**Problem**
Look for the string "G₀W₀" in the listing below and copy every line in which it appears.

**Data shown**

formula	space group	theory	remark	estimated energy band gap [eV]
tetragonal ThFeGeSe	#129	ML-DFT-HSE06	-	0.00
monoclinic AgErSO2F6	#6	ML-DFT-HSE06	4f levels left out	5.16
tetragonal CdZn2I6	#81	ML-DFT-HSE06	-	3.60
orthorhombic Ca2Al2BO8	#70	ML-GW (G₀W₀@HSE06)	-	3.91
monoclinic Sr2PbI6	#12	ML-G0W0 with spin-orbit coupling	-	4.33
monoclinic SrGe3S4	#6	ML-DFT-HSE06	-	1.35
orthorhombic Lu2I5Cl	#22	ML-DFT-HSE06	-	4.00
CaHoV2O6	Pc	ML-DFT-HSE06	4f levels left out	1.80
monoclinic Ca3Pt2O7	#9	ML-DFT-HSE06	-	2.40
monoclinic Cu2MgSnTe2S2	#5	ML-HSEsol	-	1.12
rhombohedral BaAs2F12	#166	ML-GW (G₀W₀@r2SCAN)	-	10.97
triclinic InPO4	#2	ML-DD-RSH-CAM	-	7.00
rhombohedral CsPaO3	#148	ML-DFT-HSE06	-	5.11
triclinic C35H33NO4S	#1	ML-DD-RSH-CAM with spin-orbit coupling	-	5.59
monoclinic Zr3Ni3PdSn4	#6	ML-DFT-HSE06	-	0.00
orthorhombic BaHfTeSe2	#62	ML-DFT-HSE06	-	0.82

* SbNH2F2 (C2): ML-r²SCAN+rVV10 estimated min. direct gap 4.28 eV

Task: estimate the ML-r²SCAN result for the (121) surface of TiCu3BiO8 in Pnma.
Answer: ionization potential (IP) 6.40 eV

Task: estimate the ML-r²SCAN result for the (0 1 -2) face of triclinic Mo8NiCa7O32 in No. 1.
Answer: ionization potential (IP) 6.95 eV

Task: estimate the ML-r²SCAN result for the (1 0 2) face of monoclinic TiRhLaSrO6 in No. 4.
Answer: ionization potential (IP) 4.69 eV

Task: estimate the ML-r²SCAN result for the (0 1 2) face of orthorhombic ordered Ti0.5Zr0.5O2 in No. 51.
Answer: ionization potential (IP) 7.36 eV

Q: What does ML-r²SCAN give for the (0 0 1) face of orthorhombic CoK2O3 in No. 64?
A: The ionization potential (IP) is 4.04 eV.

Q: What does ML-r²SCAN give for the (1 2 -3) face of monoclinic GdOHSe in No. 11?
A: The ionization potential (IP) is 5.24 eV.

Task: estimate the ML-r2SCAN+rVV10 result for the (0001) face of rhombohedral P6TeO12 in No. 148.
Answer: ionization potential (IP) 6.31 eV

Q: What does ML-r2SCAN+rVV10 give for the (1 0 1) face of monoclinic Al2Cd3Te6 in No. 5?
A: The ionization potential (IP) is 5.55 eV.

* Hf0.72Al0.22Zr0.06O0.26N1.09 glass: ML-r²SCAN with HSE06's shift (remark: a learned potential made the glass; this method failed a lab check) estimated band gap energy by the Tauc method 2.96 eV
Estimates, from a fitted model

Each compound, then its ML-estimated C12 [gigapascals]
Cs2CuBrCl3 = 9.4
tetragonal MnH2 (P42/mnm) = 49.7
AgBr0.96Cl0.04 = 33.6
Ti3Te8 = 12.7
trigonal SrH2O2 (P-3m1) = 29.0
TbPC2S7 = 16.8
Al0.48Mg0.32Co6.32W0.88 = 159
* a-Li–Si–Zr–O–N (21.8 at.% Li, 20.4 at.% Si, 6.3 at.% Zr, 25.7 at.% O and 25.7 at.% N): ML-r2SCAN+rVV10 (remark: a learned potential made the glass) energy of formation ΔEf -2.0 eV atom⁻¹
* amorphous Al53Co26P21: ML-r2SCAN (remark: a learned potential made the glass) energy of formation ΔEf -0.3 eV atom⁻¹
* a-InAsTe (atomic ratio In:As:Te = 4:76:20): ML-r2SCAN+rVV10 (remark: a learned potential made the glass) energy of formation ΔEf 0.1 eV atom⁻¹
* amorphous Si40B34Ti26 oxide: ML-r2SCAN+rVV10 (remark: a learned potential made the glass) energy of formation ΔEf -2.9 eV atom⁻¹
* amorphous Zr95La5 oxide: ML-r2SCAN+rVV10 (remark: a learned potential made the glass) energy of formation ΔEf -3.7 eV atom⁻¹
* a-Si–Ca–O–N (22.5 at.% Si, 20 at.% Ca, 42.6 at.% O and 15 at.% N): ML-r2SCAN+rVV10 (remark: a learned potential made the glass) energy of formation ΔEf -2.7 eV atom⁻¹
* amorphous In51Zn35Ti14 oxide: ML-r2SCAN+rVV10 (remark: a learned potential made the glass) energy of formation ΔEf -2.0 eV atom⁻¹
* amorphous Sc95Ga5 oxynitride with 28% N: ML-r2SCAN+rVV10 (remark: a learned potential made the glass) energy of formation ΔEf -3.1 eV atom⁻¹
* amorphous Sn70In22Ga8 oxide: ML-r2SCAN+rVV10 (remark: a learned potential made the glass) energy of formation ΔEf -1.8 eV atom⁻¹
* amorphous FeMoB alloy (atomic ratio Fe:Mo:B = 73:13:14): ML-r2SCAN (remark: a learned potential made the glass) energy of formation ΔEf 0.1 eV atom⁻¹
* melt-quenched amorphous Co₈₈P₄B₈: ML-r2SCAN (remark: a learned potential made the glass) energy of formation ΔEf 0.1 eV atom⁻¹
* a-Hf–La–O–N (26.2 at.% Hf, 12.9 at.% La, 39.6 at.% O and 21.3 at.% N): ML-r2SCAN+rVV10 (remark: a learned potential made the glass) energy of formation ΔEf -3.0 eV atom⁻¹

# Learned estimates of DFT results for known or invented materials (not first-principles results)

[ML-r2SCAN with hybrid band edges] amorphous In0.6P0.4O1.9/InGaP2 heterojunction (remark: a learned potential made the glass; this method failed a lab check): electron barrier = 0.37 eV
La$_{4}$GeS$_{2}$ (space group Cmcm, orthorhombic) by ML-r2SCAN → imaginary part of the dielectric constant at a wavelength of 633 nm 10
Bi$_{3}$MnTiZr$_{4}$ (space group F$\bar{4}$3m, cubic) by ML-r2SCAN → imaginary part of the dielectric constant at a wavelength of 633 nm 19
TaW$_{3}$ (space group Immm, orthorhombic) by ML-r2SCAN → imaginary part of the dielectric constant at a wavelength of 633 nm 24
Ag$_{6}$SeF$_{5}$ (space group I4/m, tetragonal) by ML-r2SCAN → imaginary part of the dielectric constant at a wavelength of 633 nm 2
La$_{8}$SiBi$_{3}$Te$_{4}$ (space group R$\bar{3}$m, rhombohedral) by ML-r2SCAN+rVV10 → imaginary part of the dielectric constant at a wavelength of 633 nm 7
Ag$_{2}$Y$_{3}$ (space group I4/mmm, tetragonal) by ML-r2SCAN → imaginary part of the dielectric constant at a wavelength of 633 nm 10
Au$_{4}$Ir$_{2}$Ni$_{3}$Al$_{5}$Be$_{2}$ (space group R$\bar{3}$m, rhombohedral) by ML-r2SCAN → imaginary part of the dielectric constant at a wavelength of 633 nm 16
Sn$_{2}$Pt$_{5}$Sb$_{2}$ (space group C2/m, monoclinic) by ML-r2SCAN+rVV10 → imaginary part of the dielectric constant at a wavelength of 633 nm 20
AlFe16Ni20Ge3 (space group Pm) by ML-r2SCAN → imaginary part of the dielectric constant at a wavelength of 633 nm 24
BaSrB$_{5}$Ru$_{3}$ (space group Amm2, orthorhombic) by ML-r2SCAN → imaginary part of the dielectric constant at a wavelength of 633 nm 13
ZrZnSi3Ag2 (space group R3m) by ML-r2SCAN → imaginary part of the dielectric constant at a wavelength of 633 nm 23
Zn$_{5}$FeSr (space group P4/mmm, tetragonal) by ML-r2SCAN → imaginary part of the dielectric constant at a wavelength of 633 nm 22
AgSnAs (space group Imm2, orthorhombic) by ML-r2SCAN+rVV10 → imaginary part of the dielectric constant at a wavelength of 633 nm 22
AlZn$_{3}$Ga$_{4}$La$_{2}$ (space group P$\bar{4}$m2, tetragonal) by ML-r2SCAN → imaginary part of the dielectric constant at a wavelength of 633 nm 28
WTc$_{4}$Ta$_{5}$ (space group P4/mmm, tetragonal) by ML-r2SCAN → imaginary part of the dielectric constant at a wavelength of 633 nm 29
Zn$_{12}$Cu$_{5}$Ba$_{2}$ (space group R$\bar{3}$m, rhombohedral) by ML-r2SCAN → imaginary part of the dielectric constant at a wavelength of 633 nm 19
Co$_{2}$V$_{2}$Sr (space group I4/mmm, tetragonal) by ML-r2SCAN → imaginary part of the dielectric constant at a wavelength of 633 nm 21
Zr$_{2}$TiBaP$_{4}$ (space group P2/m, monoclinic) by ML-r2SCAN → imaginary part of the dielectric constant at a wavelength of 633 nm 11
RuNi$_{3}$Sb$_{3}$ (space group P6$_{3}$/mmc, hexagonal) by ML-r2SCAN → imaginary part of the dielectric constant at a wavelength of 633 nm 17
Ag$_{4}$CaGe (space group Pmm2, orthorhombic) by ML-r2SCAN → imaginary part of the dielectric constant at a wavelength of 633 nm 19
VZrS$_{4}$ (space group P2/m, monoclinic) by ML-r2SCAN+rVV10 → imaginary part of the dielectric constant at a wavelength of 633 nm 10
ZnBMo$_{4}$Se$_{4}$S$_{4}$ (space group P4mm, tetragonal) by ML-r2SCAN → imaginary part of the dielectric constant at a wavelength of 633 nm 7
Rh$_{2}$In$_{2}$VAlTi (space group R3m, rhombohedral) by ML-r2SCAN → imaginary part of the dielectric constant at a wavelength of 633 nm 27
Sn$_{2}$AuCuCa (space group I$\bar{4}$m2, tetragonal) by ML-r2SCAN → imaginary part of the dielectric constant at a wavelength of 633 nm 12
Ga$_{3}$La$_{16}$P$_{15}$ (space group P6$_{3}$/mmc, hexagonal) by ML-r2SCAN+rVV10 → imaginary part of the dielectric constant at a wavelength of 633 nm 7
AuCuCaP (space group P4/nmm, tetragonal) by ML-r2SCAN → imaginary part of the dielectric constant at a wavelength of 633 nm 9
SnCu$_{2}$YSi (space group P4/nmm, tetragonal) by ML-r2SCAN → imaginary part of the dielectric constant at a wavelength of 633 nm 20
Ga$_{3}$Cu$_{3}$Pd$_{2}$ (space group Pmmm, orthorhombic) by ML-r2SCAN → imaginary part of the dielectric constant at a wavelength of 633 nm 12
NbTm (space group Pm$\bar{3}$m, cubic) by ML-r2SCAN → imaginary part of the dielectric constant at a wavelength of 633 nm 17
AuLa$_{4}$O$_{2}$S (space group P2/m, monoclinic) by ML-r2SCAN+rVV10 → imaginary part of the dielectric constant at a wavelength of 633 nm 5
Ni$_{5}$Mg$_{2}$PrP$_{5}$ (space group P4/mnc, tetragonal) by ML-r2SCAN → imaginary part of the dielectric constant at a wavelength of 633 nm 13
Zn$_{8}$Ir$_{3}$ (space group C2/m, monoclinic) by ML-r2SCAN → imaginary part of the dielectric constant at a wavelength of 633 nm 17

**Response area**
orthorhombic Ca2Al2BO8	#70	ML-GW (G₀W₀@HSE06)	-	3.91
rhombohedral BaAs2F12	#166	ML-GW (G₀W₀@r2SCAN)	-	10.97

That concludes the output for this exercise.